**Aim of the exercise**
The span to repeat in the listing below runs from the line containing "Si 1.229 10.237 7.792" to the line containing "Si 7.181 7.687 21.258", inclusive. Repeat it exactly, and only it.

**Working data**

Si 7.119 9.899 25.161
O 0.809 4.61 25.361
O 3.03 2.975 25.454
O 8.467 5.083 25.546
O 5.82 2.975 25.623
O 5.525 9.654 25.636

A periodic stack of oxide and electrode (Hf19O76Si19Sn13Zr37), relaxed in r2SCAN:
164
Lattice="10.5 0 0 0 10.5 0 0 0 26.1745" pbc="T T T"
Hf 3.234 5.076 0.04
O 8.757 1.938 0.107
O 3.293 3.151 0.213
Si 10.3 1.594 0.395
O 9.132 6.286 0.479
O 10.462 10.467 0.523
Hf 4.386 1.365 0.716
O 6.121 2.307 0.651
O 3.057 10.006 0.654
Si 7.635 2.526 1.104
O 1.274 4.747 1.058
Hf 0.359 6.479 1.256
O 7.94 4.052 1.402
O 6.514 7.223 1.359
O 9.244 8.498 1.591
O 0.314 2.217 1.833
O 1.252 8.513 1.842
Si 10.41 9.552 1.867
O 5.546 0.124 2.015
O 3.507 5.144 2.093
Si 2.795 9.189 2.059
Hf 7.942 5.838 2.191
O 3.933 8.089 2.233
O 3.267 1.718 2.309
Hf 2.236 3.309 2.265
O 7.916 1.54 2.481
O 9.86 5.89 2.984
Si 6.531 0.802 3.089
O 10.32 10.406 3.184
Hf 5.513 8.064 3.449
O 2.578 9.982 3.452
O 7.067 4.834 3.736
Si 3.486 5.463 3.713
Hf 10.018 1.791 3.841
O 7.595 7.39 3.751
O 0.986 3.37 3.925
O 1.97 6.029 4.043
O 6.98 9.969 3.969
O 6.004 1.897 4.108
O 4.732 6.383 4.137
O 3.392 3.882 4.191
O 9.186 3.57 4.697
Hf 0.285 5.19 4.722
O 4.605 9.149 4.812
Si 3.293 10.077 4.922
Si 7.842 4.436 5.043
Si 8.513 7.501 5.102
O 10.019 8.085 5.2
O 8.951 0.386 5.342
O 3.663 1.119 5.349
O 0.83 1.277 5.295
Si 7.533 10.104 5.527
O 8.667 5.876 5.594
Hf 2.312 2.755 5.672
Hf 5.489 2.168 6.023
O 7.642 8.549 6.026
O 2.216 9.627 6.077
Hf 0.236 9.923 6.094
O 7.021 3.648 6.186
O 1.101 4.278 6.34
O 6.55 0.416 6.51
O 4 3.313 6.701
Sn 3.503 7.037 7.919
Zr 7.667 3.293 8.326
Zr 1.204 4.848 8.314
Zr 2.824 10.278 8.569
Zr 6.528 0.71 8.741
Sn 10.103 1.014 8.656
Zr 4.275 3.003 8.762
Zr 8.96 6.213 8.851
Sn 0.99 7.9 9.195
Sn 5.991 5.523 9.369
Zr 5.559 8.399 9.723
Zr 8.801 8.866 10.163
Zr 1.877 2.426 10.289
Zr 9.718 3.8 10.497
Zr 3.119 5.53 10.523
Zr 4.42 0.657 10.951
Zr 6.483 3.225 11.178
Zr 8.511 1.11 11.281
Zr 0.878 10.307 11.267
Zr 7.925 6.354 11.63
Zr 3.159 8.418 11.605
Zr 0.383 6.415 11.739
Zr 6.611 9.331 12.364
Sn 3.919 3.467 12.476
Zr 5.318 6.364 12.525
Zr 0.944 3.596 13.09
Zr 9.443 8.648 13.284
Zr 2.794 0.943 13.58
Zr 8.455 3.788 13.6
Zr 6.353 1.442 13.698
Zr 2.728 6.083 13.785
Zr 1.452 9.021 14.077
Zr 9.898 1.047 14.156
Zr 4.57 9.203 14.741
Zr 7.442 7.005 14.759
Zr 5.703 4.031 14.987
Zr 10.493 6.256 15.033
Sn 7.579 9.808 15.399
Sn 2.921 3.446 15.558
Sn 4.843 6.574 15.846
Zr 0.148 3.214 16.12
Zr 1.997 0.412 16.443
Sn 4.745 1.36 16.439
Zr 7.642 2.035 16.495
Sn 8.229 4.873 16.55
Sn 2.379 7.884 16.576
Zr 9.871 8.587 16.844
Sn 1.4 5.479 17.748
Sn 10.035 0.902 17.761
Zr 2.469 2.81 18.522
O 9.913 7.811 19.107
O 6.211 0.782 19.744
O 7.809 9.2 19.744
O 4.184 2.532 19.827
Si 0.621 6.755 19.8
Si 9.281 8.826 20.269
O 1.57 2.829 20.426
Si 5.616 2.084 20.497
O 10.468 5.5 20.649
Si 6.627 9.938 20.561
O 10.263 10.06 20.593
O 5.346 8.934 20.692
O 6.725 3.216 20.754
O 1.422 7.748 20.81
O 2.583 0.082 21.486
Hf 3.022 1.96 21.594
O 9.322 7.982 21.661
O 2.858 4.567 21.838
Hf 0.799 4.274 21.911
Hf 1.09 9.434 21.924
O 5.038 1.675 22.014
O 4.159 6.894 21.987
Si 5.259 8.081 22.069
O 7.126 10.32 22.053
O 6.68 7.421 22.377
Hf 6.956 3.724 22.664
Si 3.919 5.441 22.654
O 10.181 2.877 22.858
O 8.357 5.044 22.896
O 5.257 4.655 23.017
Hf 8.427 6.971 23.105
O 2.1 2.466 23.258
O 0.683 5.875 23.324
O 4.845 9.153 23.264
O 0.523 0.281 23.38
Si 0.632 1.851 23.695
O 2.061 8.3 23.727
Hf 6.307 0.431 23.758
O 7.06 2.217 23.866
O 3.148 5.806 24.119
Si 1.719 6.744 24.158
O 9.498 8.029 24.479
O 4.507 0.555 24.948
Hf 3.585 9.261 24.858
O 7.053 7.061 25.031
O 7.287 9.918 25.15
O 0.642 2.099 25.315
O 4.599 7.886 25.718
O 1.686 6.768 25.794
Hf 8.317 8.422 25.9
O 5.179 5.396 26.091
Si 5.809 6.858 26.059

A periodic stack of oxide and electrode (Hf19O76Si19Sn13Zr37), relaxed in r2SCAN:
164
Lattice="10.5 0 0 0 10.5 0 0 0 26.0047" pbc="T T T"
O 1.43 5.479 0.014
Hf 3.376 6.065 0.011
O 3.582 0.132 0.117
O 9.953 7.307 0.103
Hf 8.016 5.514 0.269
O 1.314 9.447 0.308
O 4.237 7.868 0.547
O 9.937 2.397 0.716
O 6.609 4.226 0.728
Si 5.325 3.315 1.089
O 9.101 10.187 1.301
O 3.918 4.226 1.373
O 7.172 6.94 1.5
Hf 7.525 8.893 1.632
Hf 0.557 6.374 1.8
O 5.734 9.539 1.88
Si 1.569 9.575 1.934
O 2.746 6.279 2.045
O 9.247 5.459 2.094
Si 4.471 8.515 2.089
Hf 9.741 1.399 2.361
O 5.505 2.464 2.429
O 0.564 8.379 2.447
O 3.061 9.215 2.441
O 1.149 0.525 2.539
O 1.318 4.341 2.633
Si 2.896 4.746 2.616
O 7.927 1.726 3.071
O 4.971 7.455 3.222
Hf 7.454 6.128 3.447
O 8.305 8.217 3.403
O 7.069 4.223 3.525
Si 6.68 2.643 3.553
O 0.616 6.461 3.876
O 3.599 4.497 4.043
O 10.451 2.457 4.051
Hf 10.45 4.565 4.346
Hf 10.007 8.131 4.48
O 10.426 10.022 4.576
O 8.927 5.881 4.797
Hf 1.163 1.052 4.955
O 6.074 2.295 4.996
O 4.382 9.53 4.98
O 3.017 1.739 5.099
O 6.562 6.628 5.182
Hf 4.832 7.584 5.3
Si 2.955 4.944 5.519
O 1.418 4.499 5.574
O 3.236 6.509 5.611
Hf 4.54 2.306 6.199
O 2.108 9.807 6.328
O 9.439 7.993 6.426
Si 3.744 9.804 6.434
O 3.704 4.102 6.689
Zr 8.03 6.515 6.766
O 0.674 1.187 6.887
O 4.228 0.609 7.245
O 4.356 8.497 7.2
Si 1.229 10.237 7.792
Sn 7.346 0.432 7.889
Sn 9.664 4.415 7.864
Zr 9.379 8.829 8.44
Zr 9.848 1.668 8.473
Sn 5.888 5.668 8.588
Zr 5.8 8.549 8.735
Zr 3.535 4.035 9.015
Sn 0.945 6.587 9.237
Zr 4.793 1.236 9.344
Zr 7.259 3.15 9.346
Sn 1.964 1.729 9.826
Zr 8.509 6.226 10.009
Zr 1.613 9.37 10.316
Zr 3.621 6.793 10.508
Zr 0.356 4.004 10.641
Zr 7.301 0.216 10.885
Zr 5.815 4.81 11.428
Sn 9.404 8.629 11.511
Zr 10.085 1.063 11.617
Sn 6.41 7.721 11.608
Zr 4.479 9.79 11.594
Sn 8.322 3.54 12.151
Sn 2.972 4.374 12.268
Zr 0.911 6.56 12.355
Zr 2.298 1.39 12.696
Zr 5.652 1.989 12.853
Zr 8.48 6.424 13.359
Sn 2.411 8.843 13.474
Zr 4.76 6.541 13.829
Zr 0.272 3.943 13.962
Zr 6.907 9.548 14.024
Zr 8.64 1.589 14.446
Zr 9.924 9.03 14.376
Zr 4.244 0.281 14.795
Zr 3.505 3.145 14.969
Zr 7.195 4.541 15.238
Zr 2.004 6.427 15.284
Zr 0.93 1.199 15.42
Zr 7.042 7.377 16.047
Zr 6.182 2.174 16.273
Zr 9.741 6.126 16.297
Zr 4.056 8.137 16.284
Sn 1.383 9.014 16.708
Zr 4.557 5.202 16.829
Zr 8.959 10.306 16.906
Sn 1.451 3.902 16.956
Zr 9.138 2.966 17.224
Sn 6.006 9.989 17.356
Zr 3.161 0.926 17.515
O 8.673 6.995 18.205
Hf 7.19 5.46 18.598
O 9.89 9.345 18.757
O 5.14 5.204 18.924
O 8.3 3.792 19.109
Si 9.352 7.935 19.394
O 2.21 1.036 19.545
Hf 0.282 0.437 19.717
O 0.037 7.081 20.078
O 9.802 2.001 20.271
O 3.893 2.928 20.276
O 2.164 5.611 20.449
Si 9.095 3.431 20.504
Hf 3.959 4.877 20.479
O 7.213 6.271 20.489
O 8.339 8.53 20.489
Si 3.197 1.56 20.745
O 10.222 4.543 20.714
Si 0.646 5.849 20.945
O 4.262 0.408 21.018
O 5.825 8.551 21.202
Si 7.181 7.687 21.258
O 0.375 10.062 21.53
O 8.03 3.378 21.714
O 2.237 1.765 22.038
O 5.008 5.538 22.043
O 6.911 1.029 22.265
Hf 5.513 10.181 22.277
O 0.632 6.106 22.536
Si 7.204 2.522 22.818
O 3.27 3.986 22.782
O 7.645 7.836 22.85
Si 0.678 9.838 23.091
O 5.833 3.312 23.203
Si 2.245 2.815 23.258
Si 4.766 4.531 23.275
O 2.254 9.72 23.438
O 0.759 3.32 23.52
O 0.023 8.446 23.8
O 4.586 0.492 23.909
O 5.434 8.611 24.028
O 10.396 0.368 24.181
O 8.104 2.407 24.156
Si 6.922 7.932 24.3
Hf 0.52 6.476 24.434
O 2.496 7.271 24.65
O 2.765 2.237 24.676
Hf 9.855 2.863 24.816
O 4.535 5.098 24.754
Hf 3.523 9.114 24.837
O 6.978 6.45 24.895
O 9.496 4.851 25
Si 4.026 1.345 25.173
O 7.768 8.886 25.403
Hf 9.92 9.388 25.57
O 5.079 2.331 25.856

**Solution for this exercise**
Si 1.229 10.237 7.792
Sn 7.346 0.432 7.889
Sn 9.664 4.415 7.864
Zr 9.379 8.829 8.44
Zr 9.848 1.668 8.473
Sn 5.888 5.668 8.588
Zr 5.8 8.549 8.735
Zr 3.535 4.035 9.015
Sn 0.945 6.587 9.237
Zr 4.793 1.236 9.344
Zr 7.259 3.15 9.346
Sn 1.964 1.729 9.826
Zr 8.509 6.226 10.009
Zr 1.613 9.37 10.316
Zr 3.621 6.793 10.508
Zr 0.356 4.004 10.641
Zr 7.301 0.216 10.885
Zr 5.815 4.81 11.428
Sn 9.404 8.629 11.511
Zr 10.085 1.063 11.617
Sn 6.41 7.721 11.608
Zr 4.479 9.79 11.594
Sn 8.322 3.54 12.151
Sn 2.972 4.374 12.268
Zr 0.911 6.56 12.355
Zr 2.298 1.39 12.696
Zr 5.652 1.989 12.853
Zr 8.48 6.424 13.359
Sn 2.411 8.843 13.474
Zr 4.76 6.541 13.829
Zr 0.272 3.943 13.962
Zr 6.907 9.548 14.024
Zr 8.64 1.589 14.446
Zr 9.924 9.03 14.376
Zr 4.244 0.281 14.795
Zr 3.505 3.145 14.969
Zr 7.195 4.541 15.238
Zr 2.004 6.427 15.284
Zr 0.93 1.199 15.42
Zr 7.042 7.377 16.047
Zr 6.182 2.174 16.273
Zr 9.741 6.126 16.297
Zr 4.056 8.137 16.284
Sn 1.383 9.014 16.708
Zr 4.557 5.202 16.829
Zr 8.959 10.306 16.906
Sn 1.451 3.902 16.956
Zr 9.138 2.966 17.224
Sn 6.006 9.989 17.356
Zr 3.161 0.926 17.515
O 8.673 6.995 18.205
Hf 7.19 5.46 18.598
O 9.89 9.345 18.757
O 5.14 5.204 18.924
O 8.3 3.792 19.109
Si 9.352 7.935 19.394
O 2.21 1.036 19.545
Hf 0.282 0.437 19.717
O 0.037 7.081 20.078
O 9.802 2.001 20.271
O 3.893 2.928 20.276
O 2.164 5.611 20.449
Si 9.095 3.431 20.504
Hf 3.959 4.877 20.479
O 7.213 6.271 20.489
O 8.339 8.53 20.489
Si 3.197 1.56 20.745
O 10.222 4.543 20.714
Si 0.646 5.849 20.945
O 4.262 0.408 21.018
O 5.825 8.551 21.202
Si 7.181 7.687 21.258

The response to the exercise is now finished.